### Exercise details
Copy exactly the lines from the first line of the records below through the line containing "28.4 W/(m·K) |", including both, and nothing else.

Material provided START

| crystal | symmetry | system | theory | result |
|---|---|---|---|---|
| magnesium zinc oxide MgZn2O3 | Cmc2_1 | temperature: 300 | ML-r2SCAN | average lattice thermal conductivity κL at room temperature without isotope scattering (Boltzmann transport equation, r2SCAN) 28.4 W/(m·K) |
| MgZn3HgSe5 | P21/c | temperature: 300 | ML-r2SCAN | average lattice thermal conductivity κL at room temperature without isotope scattering (Boltzmann transport equation, r2SCAN) 1.69 W/(m·K) |
| Ta2Sn3GeO12 | Pcca | - | ML-r2SCAN+rVV10 | average lattice thermal conductivity κL at room temperature without isotope scattering (Boltzmann transport equation, r2SCAN) 4.7 W/(m·K) |
| scandium gallium sulfide ScGaS3 | Cmc2_1 | - | ML-r2SCAN+rVV10 | average lattice thermal conductivity κL at room temperature without isotope scattering (Boltzmann transport equation, r2SCAN) 8.9 W/(m·K) |
| mercury zinc selenide HgZn2Se3 | Cc | - | ML-r2SCAN | average lattice thermal conductivity κL at room temperature without isotope scattering (Boltzmann transport equation, r2SCAN) 1.55 W/(m·K) |
| Ag1 Mg1 O4 P1 | Cmcm | temperature: 300 K | ML-r2SCAN | κL (isotopically pure) 3.8 W/(m·K) |
| Ba2Cu2Po3TeSe14 | Ama2 | at 300 K | ML-r2SCAN | κL (isotopically pure) 0.42 W/(m·K) |
| BaPr2NiO5 | Immm | at 300 K | ML-r2SCAN+U | κL (isotopically pure) 2.28 W/(m·K) |
| Ba4 O4 S4 Ti1 Zr1 | Pnma | temperature: 300 | ML-r2SCAN+rVV10 | average lattice thermal conductivity κL at room temperature without isotope scattering (Boltzmann transport equation, r2SCAN) 2.00 W/(m·K) |
| bismuth aluminum selenide BiAlSe3 | Pnma | temperature: 300 K | ML-r2SCAN+rVV10 | κL (isotopically pure) 1.58 W/(m·K) |
| rhodium uranium oxide Rh2UO6 | P4_2/mnm | - | ML-r2SCAN | average lattice thermal conductivity κL at room temperature without isotope scattering (Boltzmann transport equation, r2SCAN) 23.1 W/(m·K) |
| Ca3 Ge11 Pt2 S14 | P1 | temperature: 300 K | ML-r2SCAN+rVV10 | κL (isotopically pure) 1.05 W/(m·K) |
| Ba12LaPr3In4S24 | P-1 | at 300 K | ML-r2SCAN+rVV10 | κL (isotopically pure) 0.94 W/(m·K) |
| B4 O12 Ra1 Sb2 | C2/c | temperature: 300 K | ML-r2SCAN | κL (isotopically pure) 2.69 W/(m·K) |
| thallium copper chromium fluoride TlCuCrF6 | C2/c | temperature: 300 K | ML-r2SCAN+U | κL (isotopically pure) 0.91 W/(m·K) |
| dysprosium iodide DyI3 | Cmcm | temperature: 300 K | ML-r2SCAN+rVV10 | κL (isotopically pure) 1.34 W/(m·K) |
| Ba2Lu4ZrPbSe12 | P-1 | at 300 K | ML-r2SCAN+rVV10 | κL (isotopically pure) 1.18 W/(m·K) |
| As1 In3 Te4 Zn1 | P1 | - | ML-r2SCAN | average lattice thermal conductivity κL at room temperature without isotope scattering (Boltzmann transport equation, r2SCAN) 4.2 W/(m·K) |
| Ca1 Cs1 F2 H1 | P4/mmm | - | ML-r2SCAN | average lattice thermal conductivity κL at room temperature without isotope scattering (Boltzmann transport equation, r2SCAN) 3.3 W/(m·K) |
| Mg2OS | Pmmn | at 300 K | ML-r2SCAN | κL (isotopically pure) 9.3 W/(m·K) |
| Ag1 O6 Ra2 Sb1 | I4/m | temperature: 300 K | ML-r2SCAN | κL (isotopically pure) 2.32 W/(m·K) |
| barium palladium sulfide Ba3Pd2S | P6_3/mmc | temperature: 300 | ML-r2SCAN | average lattice thermal conductivity κL at room temperature without isotope scattering (Boltzmann transport equation, r2SCAN) 0.97 W/(m·K) |
| sodium cobalt platinum oxide NaCoPtO4 | Pnma | - | ML-r2SCAN | average lattice thermal conductivity κL at room temperature without isotope scattering (Boltzmann transport equation, r2SCAN) 22.8 W/(m·K) |
| AgCuAl2Se4 | I-4 | at 300 K | ML-r2SCAN | κL (isotopically pure) 1.79 W/(m·K) |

Material provided END

### Solution for this task
| crystal | symmetry | system | theory | result |
|---|---|---|---|---|
| magnesium zinc oxide MgZn2O3 | Cmc2_1 | temperature: 300 | ML-r2SCAN | average lattice thermal conductivity κL at room temperature without isotope scattering (Boltzmann transport equation, r2SCAN) 28.4 W/(m·K) |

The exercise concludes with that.